- Problem:
From the entries below, copy exactly the lines from the one that contains "A: The density" through the one that contains "A: The substitution energy is -1.21 eV.", both included, and only those.

(Dataset items)
#####

Simulation summary

Within r2SCAN+rVV10, parallel-stacked bilayer WS2 in AbA BcB registry (planes listed from the bottom, A/B/C for anions, doped via symmetric top and back gates, Fermi-Dirac smearing of 300 K, atomic coordinates frozen) (remark: not checked against measurements; rough if the carriers fill a light pocket) is found to have a Fermi energy minus valence-band-edge energy at a sheet hole density of 3×10¹³ cm⁻² of -76 meV, a Fermi energy minus valence-band-edge energy at a sheet hole density of 1×10¹³ cm⁻² of -13 meV, a Fermi energy minus valence-band-edge energy at a sheet hole density of 0.3×10¹³ cm⁻² of 28 meV, an EF relative to the CBM (ns = 0.3×10¹³ cm⁻²) of -30 meV, an EF relative to the CBM (ns = 1×10¹³ cm⁻²) of 3 meV and an EF relative to the CBM (ns = 3×10¹³ cm⁻²) of 34 meV.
Calculated properties

Formula; Symmetry; Method; Remark; Excess enthalpy over a mechanical mixture of F4̄3m CuI and F4̄3m CuCl [meV atom⁻¹]
Cu4I3Cl; P-43m; SCAN; doubtful: it includes the strain energy of another functional's geometry; 20.87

{"formula": "Fe7Co2", "sg": "P-3m1", "case": "(10-10) surface, 3.4 Å film", "xc": "r²SCAN", "work function [eV]": 4.02}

First-principles data

| Crystal | Symmetry | Case | Functional | γ_surf [J/m2] |
|---|---|---|---|---|
| La3Bi2S | P-3m1 | (11-20) surface, 6.7 Å film | r2SCAN | 0.9 |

Computed values

Task: estimate the HSE06 result for a neutral missing fluorine atom in BaGaSbF (P4/nmm) (pure-element reservoirs, 32-atom supercell) (remark: doubtful: it includes the strain energy of another functional's geometry).
Answer: formation energy 6.00 eV

Task: estimate the LDA result for Ca₄SnP(1 0 1) surface (P4/mmm) (12.3 Å thin film).
Answer: work function 2.03 eV

Q: What does PBEsol give for Cd₂ZnTe₃(0 1 0) surface (Cc) (13.5 Å thin film)?
A: The ionization energy is 5.23 eV.

Q: What does HSE06 give for Ge₂TeSe₆ (C2/m)?
A: The calculated band gap is 0.00 eV.

Task: estimate the BEEF-vdW result for Ga₅N₂P₂Sb (R3m) (remark: doubtful: it includes the strain energy of another functional's geometry).
Answer: formation energy -0.03 eV per atom

Q: What does r2SCAN give for RuI₃ (P3̄1m)?
A: The density of states within about 0.4 eV of the Fermi level is 0.853 states/eV per atom, the spin polarisation near the Fermi level is -50.58 % and the largest spin moment on one atom is 0.628 μB.

Q: What does PBEsol give for SrPb₃Cu₂O₆ (C2)?
A: The magnetic moment is 0.00 μB per atom.

Task: estimate the r2SCAN result for Li₂NiCuO₄ (P2/m).
Answer: density of states within about 0.4 eV of the Fermi level 0.162 states/eV per atom

Q: What does PET-OMat-S (machine-learned potential) give for ruthenium on the silicon site in ε-FeSi-type NiSi (1 of 16 replaced)?
A: The substitution energy is -1.21 eV.

Task: estimate the PBEsol result for a (100) surface slab of YRh₂Ga₂ (approximately 8 Å thick, indexed in the unit cell of the ordered structure).
Answer: calculated band gap 0.00 eV

Task: estimate the r2SCAN result for copper on the mercury site (site 1 of 2) in Hg₃ZnTe₄ (I4̄2m) (1 of 12 replaced).
Answer: substitution energy 0.46 eV

Task: estimate the SCAN result for Ca₃NbVO₈ (Cm).
Answer: hole mass (harmonic mean over directions) 2.531 m_e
formula; space group; case; functional; remark; result
bixbyite indium oxide; Ia-3; In vacancy, 6-coordinate In site, mean In–O bond length 2.19 Å, spin-only moments 1 μB (charge 0) and 0 μB (charge -1); DFT-HSE06; "one charge is never the lowest (negative U); a lower electronic state was found; the host also self-traps holes; such values missed their lab check"; emission width at 0 K (hole capture at charge -1) 0.48 eV
gaseous Si2F6; -; name: hexafluorodisilane; ωB97M-V//ωB97X-D3(BJ); -; change in the cation's energy on relaxing from the neutral's geometry -1.36 eV
amorphous In-Zn mixed oxide with a molar In-to-Zn ratio of 1:5; -; "In atom (with a share of the trapped electrons; neighbours O at 2.09, 2.22, 2.23 and 2.31 Å; nearest metal In at 2.80 Å; 2.11 Å from the defect) at an O vacancy holding one H (charge -1; as H on metal; the missing O was bonded to 3 In; nearest metals In at 2.1 Å, In at 2.1 Å, In at 2.3 Å, In at 3.5 Å and Zn at 3.5 Å)"; DFT-r2SCAN; "not checked against measurements; a learned potential made the glass; it may ionize in a larger cell; metals trap two of the electrons, and in HSE06 such forms are almost never as stable as charge +1; without the cell's charged background, about 0.2 eV higher per unit of positive charge; with the core hole its sign may differ"; "initial-state In 1s binding-energy shift (relative to its element's mean in the defect-free film) 0.00 eV; initial-state In 1s binding-energy shift (relative to the same atom without the defect) 0.10 eV"
a-HfO2 slab with 6.7 surface OH per nm²; -; trimethylamine adsorbed, 10 Pa gas pressure, 1.19 nm² cell; transition-state theory on optB88-vdW//r²SCAN+rVV10; "not checked against measurements; one patch of a glass that a learned potential made"; log10 of the equilibrium fractional coverage by the intact molecule, ignoring reactions (250 °C) -2.6
amorphous SiO2 with 4.1 OH per nm²; -; "reaction O-H* + Ru(cymene)(chd) → O-Ru(chd)(cymene·H)* (Ru(cymene)(chd) = (1,3-cyclohexadiene)(p-cymene)ruthenium) at a full inhibitor layer of acetic acid (bound by AcOH + OH* → C2H3O2* + H2O; 3.4 per nm²), 1.45 nm² cell"; HSE06-D3(BJ)//r²SCAN+rVV10; "not checked against measurements; an unconfirmed saddle; one patch of a glass that a learned potential made; the slab has a lower form"; "transition-state energy (relative to the separated reactants) 2.32 eV; activation barrier (from the adsorbed state) 3.24 eV; shift of the transition-state energy by the inhibitor (inhibited less uninhibited surface, each at its best site) 1.96 eV"
pristine Cu(111); -; ordered monolayer of the thiol C2H6S (R-SH → RS* + ½ H2, R = ethyl); rev-vdW-DF2; "not checked against measurements; without the metal adatoms that real thiolates bind; a small difference, which magnifies errors"; "reaction energy per added molecule (on going from 3.64 to 4.55 per nm², negative if favourable) -1.3 eV; reaction energy per added molecule (on going from 4.55 to 5.21 per nm², negative if favourable) -1.0 eV"
cadmoselite (cadmium selenide); -; Zn replacing Cd, using elemental reference phases for the atomic chemical potentials; DFT-HSE06; not checked against measurements; "formation energy with Fermi level in mid gap -0.23 eV; most stable charge with Fermi level in mid gap 0.00 e; formation energy with Fermi level at valence band top (charge 0) -0.23 eV"
CH3NC(CH3)NC* → CH2NC(CH3)NC* + H* on Ir(111); -; -; r²SCAN+rVV10//rev-vdW-DF2; the same calculation in rev-vdW-DF2 missed its lab check; activation barrier from the adsorbed reactant 0.45 eV
atomic Cl adsorbed on Ru(0001), with a quarter layer of O in hcp hollows (2×2); -; coverage of 0.99 nm⁻²; RPBE; not checked against measurements; "adsorption energy (negative if bound) -2.88 eV; adsorption energy (against half a free Cl2 molecule) -1.58 eV"
amorphous SiOCN (hydrogen content 11 at.%, cell composition Si40O40N18C10H14); -; one H2O molecule, at rest in the deepest energy well of a single cell, centered 1.97 Å from the closest atom of the undisturbed matrix, with a closest contact of 1.88 Å between H and O; r²SCAN+rVV10; "the glass is a bond-switching model; for the intact gas, which may also react with the glass"; "harmonic wavenumber of the guest with the glass held still (7th highest mode) 200 cm-1; harmonic wavenumber of the guest with the glass held still (8th highest mode) 160 cm-1; harmonic wavenumber of the guest with the glass held still (9th highest mode) 100 cm-1"
180° domain wall on (100) in ferroelectric orthorhombic Pca2_1 Hf0.5Zr0.5O2 with La substituted for Hf at the wall; -; with the tetragonal pattern reversed and the polar layers in register, cations ordered in planes that alternate along c, charge -1, defect at (0, 0, 0) of the non-polar parent's cell, one defect per 51 Å² of wall, wall moving with oxygen crossing the cation plane; PBEsol on r²SCAN+rVV10 geometries; "not checked against measurements; the wall slides freely from some places; uncorrected for its images' field, which can attract the wall"; "highest overall climb for the wall to pass the defect (easier direction) 0.460 eV; highest overall climb for the wall to pass the defect (harder direction) 0.518 eV"
gas-phase dissociative ionization e⁻ + SiF4(thf) → SiF4⁺ + THF + 2 e⁻; -; thf: tetrahydrofuran; r²SCAN-D4//ωB97X-D3(BJ); not checked against measurements; thermochemical threshold energy at 0 K 14.99 eV
non-crystalline InGaZnO4 formed by cooling at 270 kelvin per picosecond; -; "In atom (bonded to 4 O and 1 H; to 5 O without the defect; 2.17 Å from the defect) at an O vacancy holding two H (charge 0; as two H on metals; the missing O was bonded to 2 In, 1 Ga and 1 Zn; nearest metals Ga at 1.8 Å, In at 2.2 Å, In at 2.3 Å, Zn at 2.3 Å and In at 3.6 Å)"; DFT-r2SCAN; "not checked against measurements; a learned potential made the glass; with the core hole its sign may differ"; "initial-state In 1s binding-energy shift (relative to its element's mean in the defect-free film) 0.40 eV; initial-state In 1s binding-energy shift (relative to the same atom without the defect) 0.44 eV"
C-type scandium oxide; -; complex formed by the O vacancy and F replacing O, minimum-energy configuration at every charge state; DFT-r2SCAN; not checked against measurements; "relaxation volume (charge +1, Fermi level at the valence band top) 1.3 Å³; relaxation volume (charge +1, Fermi level at the conduction band bottom) 2.6 Å³; slope of the formation energy with tensile biaxial strain in the (001) plane (charge +1, Fermi level at the valence band top, minimum over orientations) -28 meV/%; slope of the formation energy with tensile biaxial strain in the (001) plane (charge +1, Fermi level at the valence band top, maximum over orientations) 3 meV/%; slope of the formation energy with tensile strain under uniaxial stress along [110] (charge +1, Fermi level at the valence band top, minimum over orientations) -21 meV/%; slope of the formation energy with tensile strain under uniaxial stress along [110] (charge +1, Fermi level at the valence band top, maximum over orientations) 5 meV/%"
gaseous IrF(NH2)⁺; -; triplet, cation of: amidofluoroiridium; B2GP-PLYP-D3(BJ)//ωB97X-D3(BJ); spin-contaminated; electronic energy of the quintet relative to the triplet 0.34 eV
alpha-Al2O3; R-3c; interstitial Cu, charge +1; DFT-r2SCAN; rough, as an atom is too loosely held to be harmonic; "on-site force constant of Cu (softest direction) 5.4 eV/Å²; on-site force constant of Cu (intermediate direction) 5.4 eV/Å²; on-site force constant of Cu (stiffest direction) 18.4 eV/Å²"
cluster of 6 Ni atoms on the bare AlN(10-10) surface; -; adsorbed without reacting with the surface; HSE06+D3(BJ)//r²SCAN+rVV10; "the same calculation in r2SCAN+rVV10 missed its lab check; the program warned about an electronic state"; energy of the heaped or upright form less the flat-lying form 0.61 eV
AlMe2(OiPr) adsorbed on bare monoclinic ZrO2(-111); -; non-dissociative adsorption, θ = 0.75 nm⁻²; RPBE-D3//r²SCAN+rVV10; "not checked against measurements; counts from the monomer, though the vapour can be largely dimers"; adsorption energy (negative if bound) -2.79 eV
non-crystalline In–Ga–Zn oxide with [In]:[Ga]:[Zn] = 5:1:6; -; "In atom (neighbours O at 2.12, 2.15, 2.17 and 2.26 Å; H at 1.85 Å; nearest metal Zn at 3.14 Å; 1.85 Å from the defect) at an O vacancy holding two H (charge 0; as two H on metals; the missing O was bonded to 1 In, 1 Ga and 1 Zn; nearest metals Zn at 1.9 Å, Ga at 1.9 Å, In at 2.3 Å, Zn at 3.4 Å and Zn at 3.5 Å)"; LAK on r²SCAN geometries; "such values missed their lab check, which had only other elements; a learned potential made the glass"; "quadrupole coupling C_Q of ¹¹⁵In -172 MHz; field-gradient asymmetry η 0.67"
hexagonal La2O3; P-3m1; Al on La's site next to interstitial O, in its lowest form at each charge; DD-r²SCAN; "the pair may not be bound; not checked against measurements"; "relaxation volume (charge 0) -4.1 Å³; slope of the formation energy with tensile biaxial strain in the (001) plane (charge 0) 211 meV/%; slope of the formation energy with tensile strain under uniaxial stress along [100] (charge 0, minimum over orientations) -36 meV/%; slope of the formation energy with tensile strain under uniaxial stress along [100] (charge 0, maximum over orientations) 79 meV/%"
gas-phase reaction YCp2(tBu) → YCp2 + tBu; -; -; CCSD(T)//PBE0-D3(BJ); "not checked against measurements; the program warned about an electronic state"; bond dissociation enthalpy at 298 K 249.2 kJ/mol
Si(100)-(2×1) with one OH and one H on each dimer, all OH on the same side of the dimer row; -; etch step (*Si)2(*SiH)Si(OH) + HF(g) + H2O(g) → (*Si)(*SiH)SiF(OH) + *SiH + H2O(g) (HF breaking the Si-Si back bond, with H2O as the proton's relay), 1.18 nm² supercell; RPBE//r²SCAN+rVV10; "r2SCAN+rVV10 missed its lab check on barriers; a higher saddle may lie on the way"; "activation barrier (from the adsorbed state) 2.09 eV; transition-state energy (relative to the separated reactants) 1.43 eV; reverse barrier (from the adsorbed products) 1.87 eV"
I atom adsorbed on the Si-terminated NiSi2(111) surface; -; -; optB88-vdW//rev-vdW-DF2; the same calculation in rev-vdW-DF2 missed its lab check on binding energies; "harmonic free energy of adsorption at 10 Pa (200 °C) -1.54 eV; harmonic free energy of adsorption at 10 Pa (300 °C) -1.34 eV; harmonic free energy of adsorption at 10 Pa (400 °C) -1.14 eV"
bare Mo(110); -; "Mo(CO)6 adsorbed on a full inhibitor layer of methanesulfonic acid (bound by MeSO3H → CH3SO3* + ½ H2; 5.9 per nm²), 1.54 nm² cell"; r²SCAN+rVV10; not checked against measurements; molecular adsorption energy (negative if bound) -0.49 eV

#####

- Result of this task:
A: The density of states within about 0.4 eV of the Fermi level is 0.853 states/eV per atom, the spin polarisation near the Fermi level is -50.58 % and the largest spin moment on one atom is 0.628 μB.

Q: What does PBEsol give for SrPb₃Cu₂O₆ (C2)?
A: The magnetic moment is 0.00 μB per atom.

Task: estimate the r2SCAN result for Li₂NiCuO₄ (P2/m).
Answer: density of states within about 0.4 eV of the Fermi level 0.162 states/eV per atom

Q: What does PET-OMat-S (machine-learned potential) give for ruthenium on the silicon site in ε-FeSi-type NiSi (1 of 16 replaced)?
A: The substitution energy is -1.21 eV.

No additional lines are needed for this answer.